Directions:
From the first line of the data below, copy each line up to the one containing "VPa3Ba4O12 & No.", and include that line too.

Records provided:

Calculated properties

Compound & Space group & Method & Result \\
\hline
Tl2GaPuBr6 & P21/c & r2SCAN+U & Tl 6s electron count per atom (filled states) 2.0; band center ε_6s − E_VBM of occupied Tl states -4.02 eV; Tl 6p electron count per atom (filled states) 0.7; Ga 4s electron count per atom (filled states) 1.9; band center ε_4s − E_VBM of occupied Ga states -3.13 eV; Ga 4p electron count per atom (filled states) 0.9 \\
VPa3Ba4O12 & No. 229 & r2SCAN & Ba 5p electron count per atom (filled states) 5.9; centre of gravity of the occupied Ba 5p states with respect to the Fermi energy -15.22 eV; Pa 6d electron count per atom (filled states) 1.6; centre of gravity of the occupied Pa 6d states with respect to the Fermi energy -6.63 eV; Pa 5f electron count per atom (filled states) 1.8; centre of gravity of the occupied Pa 5f states with respect to the Fermi energy -4.25 eV \\
Ga2Sc3 & No. 140 & r2SCAN & Sc 3d electron count per atom (filled states) 1.8; centre of gravity of the occupied Sc 3d states with respect to the Fermi energy -1.37 eV; Ga 4s electron count per atom (filled states) 1.2; centre of gravity of the occupied Ga 4s states with respect to the Fermi energy -6.33 eV; Ga 4p electron count per atom (filled states) 2.8; centre of gravity of the occupied Ga 4p states with respect to the Fermi energy -1.79 eV \\
Pt5Rh3 & No. 123 & r2SCAN & Rh 4d electron count per atom (filled states) 8.1; centre of gravity of the occupied Rh 4d states with respect to the Fermi energy -2.90 eV; Pt 5d electron count per atom (filled states) 8.9; centre of gravity of the occupied Pt 5d states with respect to the Fermi energy -3.62 eV \\
GaRhCrTi & No. 216 & r2SCAN & Ga 4s electron count per atom (filled states) 1.2; centre of gravity of the occupied Ga 4s states with respect to the Fermi energy -7.92 eV; Ga 4p electron count per atom (filled states) 2.6; centre of gravity of the occupied Ga 4p states with respect to the Fermi energy -3.76 eV \\
ZnPtPdFe & No. 119 & r2SCAN & Zn 3d electron count per atom (filled states) 10; centre of gravity of the occupied Zn 3d states with respect to the Fermi energy -7.63 eV \\
Nb3SeBr7 & No. 156 & r2SCAN+rVV10 & Nb 4d electron count per atom (filled states) 4.0; band center ε_4d − E_VBM of occupied Nb states -2.47 eV; Se 4p electron count per atom (filled states) 4.2; band center ε_4p − E_VBM of occupied Se states -2.75 eV; Br 4p electron count per atom (filled states) 5.2; band center ε_4p − E_VBM of occupied Br states -3.56 eV \\
HgCuCsCl4 & No. 11 & r2SCAN+rVV10 & Cs 5p electron count per atom (filled states) 6.0; band center ε_5p − E_VBM of occupied Cs states -7.10 eV; Cu 3d electron count per atom (filled states) 9.6; band center ε_3d − E_VBM of occupied Cu states -1.15 eV; Hg 5d electron count per atom (filled states) 10; band center ε_5d − E_VBM of occupied Hg states -6.15 eV \\
Pd2VTe6 & C2/m & r2SCAN+rVV10 & Pd 4d electron count per atom (filled states) 9.1; centre of gravity of the occupied Pd 4d states with respect to the Fermi energy -3.90 eV; V 3d electron count per atom (filled states) 3.8; centre of gravity of the occupied V 3d states with respect to the Fermi energy -1.48 eV; Te 5s electron count per atom (filled states) 1.9; centre of gravity of the occupied Te 5s states with respect to the Fermi energy -11.45 eV \\
La3SbSe6 & Cmc21 & r2SCAN+rVV10 & La 5d electron count per atom (filled states) 1.8; La 4f electron count per atom (filled states) 0.2; band center ε_4f − E_VBM of occupied La states -1.33 eV; Sb 5s electron count per atom (filled states) 1.9; band center ε_5s − E_VBM of occupied Sb states -8.36 eV; Sb 5p electron count per atom (filled states) 2.4 \\
NiSrAs2 & No. 63 & r2SCAN & Ni 3d electron count per atom (filled states) 8.9; centre of gravity of the occupied Ni 3d states with respect to the Fermi energy -2.07 eV; As 4s electron count per atom (filled states) 1.8; centre of gravity of the occupied As 4s states with respect to the Fermi energy -11.24 eV; As 4p electron count per atom (filled states) 3.9; centre of gravity of the occupied As 4p states with respect to the Fermi energy -3.47 eV \\
HgCs2Te2 & No. 139 & r2SCAN+rVV10 & Te 5p electron count per atom (filled states) 5.1; band center ε_5p − E_VBM of occupied Te states -0.94 eV \\
LaPtAuGa2 & P4/nmm & r2SCAN & La 5d electron count per atom (filled states) 2.0; centre of gravity of the occupied La 5d states with respect to the Fermi energy -2.70 eV; La 4f electron count per atom (filled states) 0.2; centre of gravity of the occupied La 4f states with respect to the Fermi energy -2.05 eV; Pt 5d electron count per atom (filled states) 9.0; centre of gravity of the occupied Pt 5d states with respect to the Fermi energy -3.54 eV \\
K2TlZn2F7 & I4/mmm & r2SCAN & K 3p electron count per atom (filled states) 6.0; band center ε_3p − E_VBM of occupied K states -11.18 eV; Tl 6s electron count per atom (filled states) 1.9; band center ε_6s − E_VBM of occupied Tl states -1.84 eV; Tl 6p electron count per atom (filled states) 0.5; band center ε_6p − E_VBM of occupied Tl states -3.51 eV \\
RuVTa2 & No. 123 & r2SCAN & Ta 5d electron count per atom (filled states) 3.9; centre of gravity of the occupied Ta 5d states with respect to the Fermi energy -2.54 eV; V 3d electron count per atom (filled states) 4.0; centre of gravity of the occupied V 3d states with respect to the Fermi energy -1.46 eV; Ru 4d electron count per atom (filled states) 7.3; centre of gravity of the occupied Ru 4d states with respect to the Fermi energy -3.26 eV \\
CaCoIrAs2 & I-4m2 & r2SCAN & Co 3d electron count per atom (filled states) 7.9; centre of gravity of the occupied Co 3d states with respect to the Fermi energy -2.23 eV; Ir 5d electron count per atom (filled states) 8.1; centre of gravity of the occupied Ir 5d states with respect to the Fermi energy -3.49 eV; As 4s electron count per atom (filled states) 1.7; centre of gravity of the occupied As 4s states with respect to the Fermi energy -12.39 eV \\
RhZrP & No. 62 & r2SCAN & Zr 4d electron count per atom (filled states) 3.1; centre of gravity of the occupied Zr 4d states with respect to the Fermi energy -2.96 eV; Rh 4d electron count per atom (filled states) 8.3; centre of gravity of the occupied Rh 4d states with respect to the Fermi energy -3.20 eV; P 3p electron count per atom (filled states) 3.6; centre of gravity of the occupied P 3p states with respect to the Fermi energy -4.89 eV \\
K6Fe3Br14 & P1 & r2SCAN+U+rVV10 & K 3p electron count per atom (filled states) 6.0; band center ε_3p − E_VBM of occupied K states -12.67 eV; Fe 3d electron count per atom (filled states) 6.0; band center ε_3d − E_VBM of occupied Fe states -5.57 eV; Br 4p electron count per atom (filled states) 5.6; band center ε_4p − E_VBM of occupied Br states -2.13 eV \\
Al3Pd2Sc2 & No. 12 & r2SCAN & Sc 3d electron count per atom (filled states) 1.7; centre of gravity of the occupied Sc 3d states with respect to the Fermi energy -1.91 eV; Pd 4d electron count per atom (filled states) 9.3; centre of gravity of the occupied Pd 4d states with respect to the Fermi energy -4.09 eV; Al 3p electron count per atom (filled states) 2.4; centre of gravity of the occupied Al 3p states with respect to the Fermi energy -3.13 eV \\
BaRh2Zn3 & Cmcm & r2SCAN & Ba 5p electron count per atom (filled states) 6.0; centre of gravity of the occupied Ba 5p states with respect to the Fermi energy -13.78 eV; Rh 4d electron count per atom (filled states) 8.9; centre of gravity of the occupied Rh 4d states with respect to the Fermi energy -1.87 eV; Zn 3d electron count per atom (filled states) 10; centre of gravity of the occupied Zn 3d states with respect to the Fermi energy -7.04 eV \\
NaSb2F7·H2O & No. 14 & r2SCAN & H 1s electron count per atom (filled states) 0.3; band center ε_1s − E_VBM of occupied H states -6.79 eV; F 2p electron count per atom (filled states) 5.6; band center ε_2p − E_VBM of occupied F states -3.28 eV \\
Mg6Ag5In & Immm & r2SCAN & Ag 4d electron count per atom (filled states) 9.9; centre of gravity of the occupied Ag 4d states with respect to the Fermi energy -5.44 eV; In 5s electron count per atom (filled states) 1.6; centre of gravity of the occupied In 5s states with respect to the Fermi energy -5.92 eV; In 5p electron count per atom (filled states) 3.6; centre of gravity of the occupied In 5p states with respect to the Fermi energy -2.81 eV \\
Pd2Ni2Ti2ZrAs4 & No. 6 & r2SCAN & Zr 4d electron count per atom (filled states) 3.1; centre of gravity of the occupied Zr 4d states with respect to the Fermi energy -3.04 eV; Ti 3d electron count per atom (filled states) 2.9; centre of gravity of the occupied Ti 3d states with respect to the Fermi energy -2.23 eV; Ni 3d electron count per atom (filled states) 8.9; centre of gravity of the occupied Ni 3d states with respect to the Fermi energy -2.23 eV \\
CuFeMnGe2 & No. 51 & r2SCAN & Ge 4s electron count per atom (filled states) 1.5; centre of gravity of the occupied Ge 4s states with respect to the Fermi energy -9.35 eV; Ge 4p electron count per atom (filled states) 3.1; centre of gravity of the occupied Ge 4p states with respect to the Fermi energy -3.89 eV \\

Solution for this task:
Calculated properties

Compound & Space group & Method & Result \\
\hline
Tl2GaPuBr6 & P21/c & r2SCAN+U & Tl 6s electron count per atom (filled states) 2.0; band center ε_6s − E_VBM of occupied Tl states -4.02 eV; Tl 6p electron count per atom (filled states) 0.7; Ga 4s electron count per atom (filled states) 1.9; band center ε_4s − E_VBM of occupied Ga states -3.13 eV; Ga 4p electron count per atom (filled states) 0.9 \\
VPa3Ba4O12 & No. 229 & r2SCAN & Ba 5p electron count per atom (filled states) 5.9; centre of gravity of the occupied Ba 5p states with respect to the Fermi energy -15.22 eV; Pa 6d electron count per atom (filled states) 1.6; centre of gravity of the occupied Pa 6d states with respect to the Fermi energy -6.63 eV; Pa 5f electron count per atom (filled states) 1.8; centre of gravity of the occupied Pa 5f states with respect to the Fermi energy -4.25 eV \\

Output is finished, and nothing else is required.